Activity: Character for character, reproduce every entry below.
═════ Records for the task
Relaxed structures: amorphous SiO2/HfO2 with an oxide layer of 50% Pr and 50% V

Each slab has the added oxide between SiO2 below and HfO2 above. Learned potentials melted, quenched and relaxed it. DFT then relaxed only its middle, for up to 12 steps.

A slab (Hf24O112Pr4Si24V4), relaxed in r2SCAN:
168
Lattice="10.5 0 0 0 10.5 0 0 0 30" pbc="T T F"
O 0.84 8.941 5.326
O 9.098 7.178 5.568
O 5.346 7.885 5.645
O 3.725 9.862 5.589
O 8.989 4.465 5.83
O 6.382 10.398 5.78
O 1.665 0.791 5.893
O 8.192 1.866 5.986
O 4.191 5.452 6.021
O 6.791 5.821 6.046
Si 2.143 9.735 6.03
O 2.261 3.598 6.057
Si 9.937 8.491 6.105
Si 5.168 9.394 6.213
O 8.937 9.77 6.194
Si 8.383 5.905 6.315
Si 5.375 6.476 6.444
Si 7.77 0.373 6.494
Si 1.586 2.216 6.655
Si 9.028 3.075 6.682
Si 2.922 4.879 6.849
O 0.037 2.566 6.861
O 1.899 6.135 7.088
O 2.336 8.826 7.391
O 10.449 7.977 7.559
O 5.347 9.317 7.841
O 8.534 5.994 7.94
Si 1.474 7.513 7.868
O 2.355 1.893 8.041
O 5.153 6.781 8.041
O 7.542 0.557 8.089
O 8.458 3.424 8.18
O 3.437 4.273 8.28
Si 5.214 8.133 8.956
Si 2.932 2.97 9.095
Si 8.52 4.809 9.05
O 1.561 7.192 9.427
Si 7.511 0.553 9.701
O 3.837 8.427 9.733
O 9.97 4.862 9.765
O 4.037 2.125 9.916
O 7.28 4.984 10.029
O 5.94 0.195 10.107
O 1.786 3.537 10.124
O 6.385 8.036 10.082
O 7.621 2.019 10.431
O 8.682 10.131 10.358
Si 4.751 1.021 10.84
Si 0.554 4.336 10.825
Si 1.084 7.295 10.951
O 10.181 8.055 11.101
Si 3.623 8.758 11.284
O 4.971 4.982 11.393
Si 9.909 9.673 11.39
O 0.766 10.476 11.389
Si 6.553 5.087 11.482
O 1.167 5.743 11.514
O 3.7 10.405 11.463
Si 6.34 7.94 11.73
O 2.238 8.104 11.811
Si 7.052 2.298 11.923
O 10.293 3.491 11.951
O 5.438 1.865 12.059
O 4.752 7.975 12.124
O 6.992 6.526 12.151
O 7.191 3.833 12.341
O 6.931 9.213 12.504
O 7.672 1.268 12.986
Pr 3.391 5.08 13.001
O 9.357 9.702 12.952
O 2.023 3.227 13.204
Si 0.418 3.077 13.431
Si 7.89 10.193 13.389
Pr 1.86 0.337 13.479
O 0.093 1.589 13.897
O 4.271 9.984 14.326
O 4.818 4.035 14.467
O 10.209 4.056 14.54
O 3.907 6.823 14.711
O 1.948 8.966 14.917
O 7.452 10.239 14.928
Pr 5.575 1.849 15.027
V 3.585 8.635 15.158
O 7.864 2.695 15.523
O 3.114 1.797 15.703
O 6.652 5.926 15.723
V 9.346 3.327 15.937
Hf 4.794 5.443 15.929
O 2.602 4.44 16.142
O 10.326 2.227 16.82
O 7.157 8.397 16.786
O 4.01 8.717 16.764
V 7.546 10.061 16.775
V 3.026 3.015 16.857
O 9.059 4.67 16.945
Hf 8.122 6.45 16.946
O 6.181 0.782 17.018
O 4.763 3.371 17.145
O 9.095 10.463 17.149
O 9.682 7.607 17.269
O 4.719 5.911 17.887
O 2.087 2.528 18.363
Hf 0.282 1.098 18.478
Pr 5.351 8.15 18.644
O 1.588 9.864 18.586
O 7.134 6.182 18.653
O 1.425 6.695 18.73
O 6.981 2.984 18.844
══════════
Exercise output:
Relaxed structures: amorphous SiO2/HfO2 with an oxide layer of 50% Pr and 50% V

Each slab has the added oxide between SiO2 below and HfO2 above. Learned potentials melted, quenched and relaxed it. DFT then relaxed only its middle, for up to 12 steps.

A slab (Hf24O112Pr4Si24V4), relaxed in r2SCAN:
168
Lattice="10.5 0 0 0 10.5 0 0 0 30" pbc="T T F"
O 0.84 8.941 5.326
O 9.098 7.178 5.568
O 5.346 7.885 5.645
O 3.725 9.862 5.589
O 8.989 4.465 5.83
O 6.382 10.398 5.78
O 1.665 0.791 5.893
O 8.192 1.866 5.986
O 4.191 5.452 6.021
O 6.791 5.821 6.046
Si 2.143 9.735 6.03
O 2.261 3.598 6.057
Si 9.937 8.491 6.105
Si 5.168 9.394 6.213
O 8.937 9.77 6.194
Si 8.383 5.905 6.315
Si 5.375 6.476 6.444
Si 7.77 0.373 6.494
Si 1.586 2.216 6.655
Si 9.028 3.075 6.682
Si 2.922 4.879 6.849
O 0.037 2.566 6.861
O 1.899 6.135 7.088
O 2.336 8.826 7.391
O 10.449 7.977 7.559
O 5.347 9.317 7.841
O 8.534 5.994 7.94
Si 1.474 7.513 7.868
O 2.355 1.893 8.041
O 5.153 6.781 8.041
O 7.542 0.557 8.089
O 8.458 3.424 8.18
O 3.437 4.273 8.28
Si 5.214 8.133 8.956
Si 2.932 2.97 9.095
Si 8.52 4.809 9.05
O 1.561 7.192 9.427
Si 7.511 0.553 9.701
O 3.837 8.427 9.733
O 9.97 4.862 9.765
O 4.037 2.125 9.916
O 7.28 4.984 10.029
O 5.94 0.195 10.107
O 1.786 3.537 10.124
O 6.385 8.036 10.082
O 7.621 2.019 10.431
O 8.682 10.131 10.358
Si 4.751 1.021 10.84
Si 0.554 4.336 10.825
Si 1.084 7.295 10.951
O 10.181 8.055 11.101
Si 3.623 8.758 11.284
O 4.971 4.982 11.393
Si 9.909 9.673 11.39
O 0.766 10.476 11.389
Si 6.553 5.087 11.482
O 1.167 5.743 11.514
O 3.7 10.405 11.463
Si 6.34 7.94 11.73
O 2.238 8.104 11.811
Si 7.052 2.298 11.923
O 10.293 3.491 11.951
O 5.438 1.865 12.059
O 4.752 7.975 12.124
O 6.992 6.526 12.151
O 7.191 3.833 12.341
O 6.931 9.213 12.504
O 7.672 1.268 12.986
Pr 3.391 5.08 13.001
O 9.357 9.702 12.952
O 2.023 3.227 13.204
Si 0.418 3.077 13.431
Si 7.89 10.193 13.389
Pr 1.86 0.337 13.479
O 0.093 1.589 13.897
O 4.271 9.984 14.326
O 4.818 4.035 14.467
O 10.209 4.056 14.54
O 3.907 6.823 14.711
O 1.948 8.966 14.917
O 7.452 10.239 14.928
Pr 5.575 1.849 15.027
V 3.585 8.635 15.158
O 7.864 2.695 15.523
O 3.114 1.797 15.703
O 6.652 5.926 15.723
V 9.346 3.327 15.937
Hf 4.794 5.443 15.929
O 2.602 4.44 16.142
O 10.326 2.227 16.82
O 7.157 8.397 16.786
O 4.01 8.717 16.764
V 7.546 10.061 16.775
V 3.026 3.015 16.857
O 9.059 4.67 16.945
Hf 8.122 6.45 16.946
O 6.181 0.782 17.018
O 4.763 3.371 17.145
O 9.095 10.463 17.149
O 9.682 7.607 17.269
O 4.719 5.911 17.887
O 2.087 2.528 18.363
Hf 0.282 1.098 18.478
Pr 5.351 8.15 18.644
O 1.588 9.864 18.586
O 7.134 6.182 18.653
O 1.425 6.695 18.73
O 6.981 2.984 18.844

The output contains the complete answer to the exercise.